## EXERCISE INSTRUCTIONS:
Find the lines in the records that carry the word "obtain". Copy each one.

## SUPPLIED DATA:
○ ○ ○ ○ ○ ○ ○
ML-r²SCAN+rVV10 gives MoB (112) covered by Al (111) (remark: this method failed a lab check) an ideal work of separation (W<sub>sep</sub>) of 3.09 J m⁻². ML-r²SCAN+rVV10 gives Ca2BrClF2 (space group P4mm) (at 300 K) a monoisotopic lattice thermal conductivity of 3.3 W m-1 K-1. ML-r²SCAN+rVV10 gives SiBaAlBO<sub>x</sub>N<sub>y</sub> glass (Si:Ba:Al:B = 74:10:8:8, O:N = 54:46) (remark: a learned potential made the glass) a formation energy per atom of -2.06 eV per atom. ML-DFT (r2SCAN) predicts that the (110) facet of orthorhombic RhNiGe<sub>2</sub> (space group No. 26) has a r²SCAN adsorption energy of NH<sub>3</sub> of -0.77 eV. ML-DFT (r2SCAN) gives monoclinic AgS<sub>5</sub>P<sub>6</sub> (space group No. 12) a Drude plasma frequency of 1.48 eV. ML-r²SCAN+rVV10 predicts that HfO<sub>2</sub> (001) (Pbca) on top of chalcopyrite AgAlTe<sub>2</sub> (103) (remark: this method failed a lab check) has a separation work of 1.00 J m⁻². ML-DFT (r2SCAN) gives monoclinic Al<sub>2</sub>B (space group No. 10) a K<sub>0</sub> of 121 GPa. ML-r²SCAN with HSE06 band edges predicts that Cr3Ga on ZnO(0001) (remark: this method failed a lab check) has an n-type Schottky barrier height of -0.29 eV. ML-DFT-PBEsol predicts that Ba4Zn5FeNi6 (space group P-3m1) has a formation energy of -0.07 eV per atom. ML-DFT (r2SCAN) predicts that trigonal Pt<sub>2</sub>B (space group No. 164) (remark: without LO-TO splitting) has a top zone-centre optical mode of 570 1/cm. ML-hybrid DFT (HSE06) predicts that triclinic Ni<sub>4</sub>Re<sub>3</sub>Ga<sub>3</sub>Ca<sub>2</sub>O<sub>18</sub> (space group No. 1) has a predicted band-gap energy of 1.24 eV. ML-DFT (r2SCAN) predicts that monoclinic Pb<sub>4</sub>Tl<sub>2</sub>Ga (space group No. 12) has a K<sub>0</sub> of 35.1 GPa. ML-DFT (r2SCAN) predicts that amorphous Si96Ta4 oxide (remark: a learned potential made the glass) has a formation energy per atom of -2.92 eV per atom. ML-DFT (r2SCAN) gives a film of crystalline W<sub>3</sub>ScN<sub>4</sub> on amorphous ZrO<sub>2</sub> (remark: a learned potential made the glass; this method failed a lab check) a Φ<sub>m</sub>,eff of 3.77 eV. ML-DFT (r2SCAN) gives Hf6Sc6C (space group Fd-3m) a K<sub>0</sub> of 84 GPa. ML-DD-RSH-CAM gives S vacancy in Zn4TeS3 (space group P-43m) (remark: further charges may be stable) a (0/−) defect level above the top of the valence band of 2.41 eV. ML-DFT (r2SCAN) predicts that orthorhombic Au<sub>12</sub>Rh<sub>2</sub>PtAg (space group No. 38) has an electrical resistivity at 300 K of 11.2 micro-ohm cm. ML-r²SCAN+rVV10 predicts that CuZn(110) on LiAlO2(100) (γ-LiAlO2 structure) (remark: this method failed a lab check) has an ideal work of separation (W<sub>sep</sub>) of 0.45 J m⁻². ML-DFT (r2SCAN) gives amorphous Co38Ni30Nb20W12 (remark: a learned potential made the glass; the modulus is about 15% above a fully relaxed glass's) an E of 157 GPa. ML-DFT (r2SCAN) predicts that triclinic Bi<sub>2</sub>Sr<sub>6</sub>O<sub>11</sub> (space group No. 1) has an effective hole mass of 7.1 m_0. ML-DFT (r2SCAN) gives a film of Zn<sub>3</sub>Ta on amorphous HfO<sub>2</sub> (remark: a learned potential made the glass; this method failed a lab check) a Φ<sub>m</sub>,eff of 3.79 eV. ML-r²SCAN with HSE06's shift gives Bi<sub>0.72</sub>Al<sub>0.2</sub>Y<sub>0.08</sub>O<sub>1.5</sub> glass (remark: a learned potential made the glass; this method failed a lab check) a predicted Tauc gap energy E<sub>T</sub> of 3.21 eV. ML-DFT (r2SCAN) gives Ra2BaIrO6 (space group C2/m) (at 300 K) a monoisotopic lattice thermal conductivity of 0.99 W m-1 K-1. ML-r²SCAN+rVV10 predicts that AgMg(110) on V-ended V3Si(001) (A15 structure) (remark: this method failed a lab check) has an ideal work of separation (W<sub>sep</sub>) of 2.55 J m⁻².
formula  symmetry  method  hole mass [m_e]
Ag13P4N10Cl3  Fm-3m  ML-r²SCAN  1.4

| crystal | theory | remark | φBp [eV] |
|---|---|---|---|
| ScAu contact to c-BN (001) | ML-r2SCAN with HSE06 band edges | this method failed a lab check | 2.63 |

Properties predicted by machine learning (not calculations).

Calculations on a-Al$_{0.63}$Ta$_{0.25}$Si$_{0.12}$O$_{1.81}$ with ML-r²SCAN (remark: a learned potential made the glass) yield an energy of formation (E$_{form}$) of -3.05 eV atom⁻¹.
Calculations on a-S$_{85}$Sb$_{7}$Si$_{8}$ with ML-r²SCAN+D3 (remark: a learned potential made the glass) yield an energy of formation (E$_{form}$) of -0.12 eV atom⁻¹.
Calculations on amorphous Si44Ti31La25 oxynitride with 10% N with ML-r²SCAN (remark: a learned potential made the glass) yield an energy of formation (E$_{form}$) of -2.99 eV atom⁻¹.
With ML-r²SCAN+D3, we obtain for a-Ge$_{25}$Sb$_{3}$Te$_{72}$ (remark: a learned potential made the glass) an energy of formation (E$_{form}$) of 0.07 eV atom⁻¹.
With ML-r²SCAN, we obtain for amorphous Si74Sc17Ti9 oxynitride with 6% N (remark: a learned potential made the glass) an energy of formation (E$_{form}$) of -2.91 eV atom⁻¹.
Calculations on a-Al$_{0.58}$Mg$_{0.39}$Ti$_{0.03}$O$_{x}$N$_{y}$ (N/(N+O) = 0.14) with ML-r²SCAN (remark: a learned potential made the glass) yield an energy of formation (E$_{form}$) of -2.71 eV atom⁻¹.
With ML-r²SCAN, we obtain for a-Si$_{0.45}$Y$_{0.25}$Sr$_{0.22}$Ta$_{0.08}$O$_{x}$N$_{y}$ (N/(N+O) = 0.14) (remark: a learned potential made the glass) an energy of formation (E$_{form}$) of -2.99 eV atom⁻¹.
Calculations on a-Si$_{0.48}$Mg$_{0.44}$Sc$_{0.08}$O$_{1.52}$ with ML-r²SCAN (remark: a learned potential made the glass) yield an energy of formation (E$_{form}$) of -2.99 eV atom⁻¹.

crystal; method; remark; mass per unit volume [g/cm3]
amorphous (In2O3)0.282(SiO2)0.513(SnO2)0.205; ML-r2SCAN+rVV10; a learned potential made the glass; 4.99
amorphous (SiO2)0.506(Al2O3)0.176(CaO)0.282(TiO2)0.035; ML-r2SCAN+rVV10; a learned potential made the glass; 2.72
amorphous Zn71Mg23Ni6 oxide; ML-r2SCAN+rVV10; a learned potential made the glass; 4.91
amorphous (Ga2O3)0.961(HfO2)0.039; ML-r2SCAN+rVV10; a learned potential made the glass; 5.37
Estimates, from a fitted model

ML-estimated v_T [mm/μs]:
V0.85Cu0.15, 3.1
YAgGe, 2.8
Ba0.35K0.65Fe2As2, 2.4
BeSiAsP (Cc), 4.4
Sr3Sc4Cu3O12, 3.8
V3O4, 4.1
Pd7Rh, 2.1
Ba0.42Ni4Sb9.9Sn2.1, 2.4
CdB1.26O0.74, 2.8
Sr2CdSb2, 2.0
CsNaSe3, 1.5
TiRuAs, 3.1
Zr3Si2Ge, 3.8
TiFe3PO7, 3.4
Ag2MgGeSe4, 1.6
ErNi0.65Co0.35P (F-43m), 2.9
○ ○ ○ ○ ○ ○ ○
## RESULT OF THE EXERCISE:
With ML-r²SCAN+D3, we obtain for a-Ge$_{25}$Sb$_{3}$Te$_{72}$ (remark: a learned potential made the glass) an energy of formation (E$_{form}$) of 0.07 eV atom⁻¹.
With ML-r²SCAN, we obtain for amorphous Si74Sc17Ti9 oxynitride with 6% N (remark: a learned potential made the glass) an energy of formation (E$_{form}$) of -2.91 eV atom⁻¹.
With ML-r²SCAN, we obtain for a-Si$_{0.45}$Y$_{0.25}$Sr$_{0.22}$Ta$_{0.08}$O$_{x}$N$_{y}$ (N/(N+O) = 0.14) (remark: a learned potential made the glass) an energy of formation (E$_{form}$) of -2.99 eV atom⁻¹.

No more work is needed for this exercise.